> _Your assignment_
Only one stretch of the data below is wanted: the lines starting at the one with "- Zr3Si2Sn6TeAsSe3 (Pmmn): ML-r²SCAN+rVV10" and ending at the one with "- Hf9ReZn2 (P4/mmm, No.", both included, given again exactly.

Stored data entries
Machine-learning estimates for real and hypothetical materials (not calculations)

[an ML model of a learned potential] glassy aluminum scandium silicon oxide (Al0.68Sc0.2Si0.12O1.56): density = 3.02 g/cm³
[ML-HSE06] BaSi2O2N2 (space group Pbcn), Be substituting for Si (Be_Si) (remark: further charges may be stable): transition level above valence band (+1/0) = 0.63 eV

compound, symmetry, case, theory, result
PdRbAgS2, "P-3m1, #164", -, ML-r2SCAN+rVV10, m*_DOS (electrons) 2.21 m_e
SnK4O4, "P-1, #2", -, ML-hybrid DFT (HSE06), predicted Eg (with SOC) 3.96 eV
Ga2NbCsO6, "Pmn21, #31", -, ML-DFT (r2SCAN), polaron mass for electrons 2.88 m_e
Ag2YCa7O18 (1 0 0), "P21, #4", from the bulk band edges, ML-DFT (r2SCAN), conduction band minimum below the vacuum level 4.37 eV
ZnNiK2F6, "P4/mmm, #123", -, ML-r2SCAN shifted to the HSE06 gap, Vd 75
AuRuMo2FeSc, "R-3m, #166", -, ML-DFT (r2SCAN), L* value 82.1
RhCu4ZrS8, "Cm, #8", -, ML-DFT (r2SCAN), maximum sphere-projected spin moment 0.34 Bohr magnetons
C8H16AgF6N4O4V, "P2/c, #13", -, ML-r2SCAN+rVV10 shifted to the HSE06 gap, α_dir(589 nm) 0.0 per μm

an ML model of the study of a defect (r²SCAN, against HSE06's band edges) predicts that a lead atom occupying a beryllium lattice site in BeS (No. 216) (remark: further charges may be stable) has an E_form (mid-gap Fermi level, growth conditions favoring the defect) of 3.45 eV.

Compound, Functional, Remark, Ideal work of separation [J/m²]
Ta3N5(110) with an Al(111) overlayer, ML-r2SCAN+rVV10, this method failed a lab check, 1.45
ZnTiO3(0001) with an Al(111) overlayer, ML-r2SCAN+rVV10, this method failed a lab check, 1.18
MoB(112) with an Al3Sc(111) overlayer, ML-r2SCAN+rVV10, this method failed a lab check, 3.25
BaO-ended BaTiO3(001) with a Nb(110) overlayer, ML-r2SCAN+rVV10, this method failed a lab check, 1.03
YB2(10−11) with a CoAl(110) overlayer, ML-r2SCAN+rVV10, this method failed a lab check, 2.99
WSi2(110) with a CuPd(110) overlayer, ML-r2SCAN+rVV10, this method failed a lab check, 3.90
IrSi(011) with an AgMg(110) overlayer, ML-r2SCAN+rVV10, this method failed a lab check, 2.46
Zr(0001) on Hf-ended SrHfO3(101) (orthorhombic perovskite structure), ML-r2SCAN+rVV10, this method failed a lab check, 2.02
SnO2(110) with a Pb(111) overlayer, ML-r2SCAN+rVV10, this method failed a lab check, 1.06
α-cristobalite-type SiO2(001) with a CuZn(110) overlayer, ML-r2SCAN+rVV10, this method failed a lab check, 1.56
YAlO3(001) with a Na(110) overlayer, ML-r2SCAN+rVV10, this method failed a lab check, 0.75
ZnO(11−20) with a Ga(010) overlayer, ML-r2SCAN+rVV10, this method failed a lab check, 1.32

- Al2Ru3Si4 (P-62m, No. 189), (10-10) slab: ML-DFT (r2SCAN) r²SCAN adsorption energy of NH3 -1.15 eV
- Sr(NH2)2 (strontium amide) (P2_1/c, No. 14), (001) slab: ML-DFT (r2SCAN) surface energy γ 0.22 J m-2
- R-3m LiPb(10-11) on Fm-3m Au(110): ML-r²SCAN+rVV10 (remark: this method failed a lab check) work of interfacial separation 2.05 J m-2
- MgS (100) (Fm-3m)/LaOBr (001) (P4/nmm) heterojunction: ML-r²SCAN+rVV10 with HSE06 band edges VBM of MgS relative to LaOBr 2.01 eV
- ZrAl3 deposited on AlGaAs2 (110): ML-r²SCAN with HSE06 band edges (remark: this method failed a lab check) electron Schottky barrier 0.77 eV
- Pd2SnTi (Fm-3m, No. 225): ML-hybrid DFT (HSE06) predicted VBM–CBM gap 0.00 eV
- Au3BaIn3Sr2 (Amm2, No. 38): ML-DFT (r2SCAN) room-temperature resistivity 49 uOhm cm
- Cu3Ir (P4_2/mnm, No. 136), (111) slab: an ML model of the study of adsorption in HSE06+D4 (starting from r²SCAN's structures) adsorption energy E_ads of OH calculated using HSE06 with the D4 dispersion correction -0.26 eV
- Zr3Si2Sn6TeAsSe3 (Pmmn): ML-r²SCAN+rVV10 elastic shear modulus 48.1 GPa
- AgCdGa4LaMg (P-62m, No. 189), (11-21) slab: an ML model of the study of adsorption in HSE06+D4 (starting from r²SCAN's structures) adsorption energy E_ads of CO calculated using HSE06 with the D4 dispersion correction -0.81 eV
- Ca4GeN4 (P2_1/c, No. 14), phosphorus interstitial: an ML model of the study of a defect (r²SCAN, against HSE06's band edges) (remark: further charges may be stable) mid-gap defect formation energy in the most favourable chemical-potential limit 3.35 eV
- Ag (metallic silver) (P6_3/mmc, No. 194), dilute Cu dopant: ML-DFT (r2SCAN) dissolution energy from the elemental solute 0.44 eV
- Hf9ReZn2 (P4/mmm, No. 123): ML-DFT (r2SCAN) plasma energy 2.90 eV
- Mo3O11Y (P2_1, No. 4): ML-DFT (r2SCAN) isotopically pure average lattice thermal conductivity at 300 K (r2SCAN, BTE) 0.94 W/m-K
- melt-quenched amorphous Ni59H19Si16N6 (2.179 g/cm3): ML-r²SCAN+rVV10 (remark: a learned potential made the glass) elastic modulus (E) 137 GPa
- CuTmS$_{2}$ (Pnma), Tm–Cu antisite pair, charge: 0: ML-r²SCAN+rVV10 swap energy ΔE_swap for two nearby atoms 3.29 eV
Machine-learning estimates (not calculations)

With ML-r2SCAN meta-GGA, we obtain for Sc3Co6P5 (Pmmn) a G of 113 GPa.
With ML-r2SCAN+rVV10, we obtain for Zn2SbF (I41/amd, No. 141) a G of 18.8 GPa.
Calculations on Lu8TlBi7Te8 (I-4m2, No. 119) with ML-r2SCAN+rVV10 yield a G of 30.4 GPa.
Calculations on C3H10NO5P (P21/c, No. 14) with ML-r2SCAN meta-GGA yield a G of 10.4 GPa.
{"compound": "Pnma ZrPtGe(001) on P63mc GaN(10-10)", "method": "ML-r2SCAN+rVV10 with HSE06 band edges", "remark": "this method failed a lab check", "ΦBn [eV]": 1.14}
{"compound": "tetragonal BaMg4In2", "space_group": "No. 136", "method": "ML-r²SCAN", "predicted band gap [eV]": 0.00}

> _Task answer_
- Zr3Si2Sn6TeAsSe3 (Pmmn): ML-r²SCAN+rVV10 elastic shear modulus 48.1 GPa
- AgCdGa4LaMg (P-62m, No. 189), (11-21) slab: an ML model of the study of adsorption in HSE06+D4 (starting from r²SCAN's structures) adsorption energy E_ads of CO calculated using HSE06 with the D4 dispersion correction -0.81 eV
- Ca4GeN4 (P2_1/c, No. 14), phosphorus interstitial: an ML model of the study of a defect (r²SCAN, against HSE06's band edges) (remark: further charges may be stable) mid-gap defect formation energy in the most favourable chemical-potential limit 3.35 eV
- Ag (metallic silver) (P6_3/mmc, No. 194), dilute Cu dopant: ML-DFT (r2SCAN) dissolution energy from the elemental solute 0.44 eV
- Hf9ReZn2 (P4/mmm, No. 123): ML-DFT (r2SCAN) plasma energy 2.90 eV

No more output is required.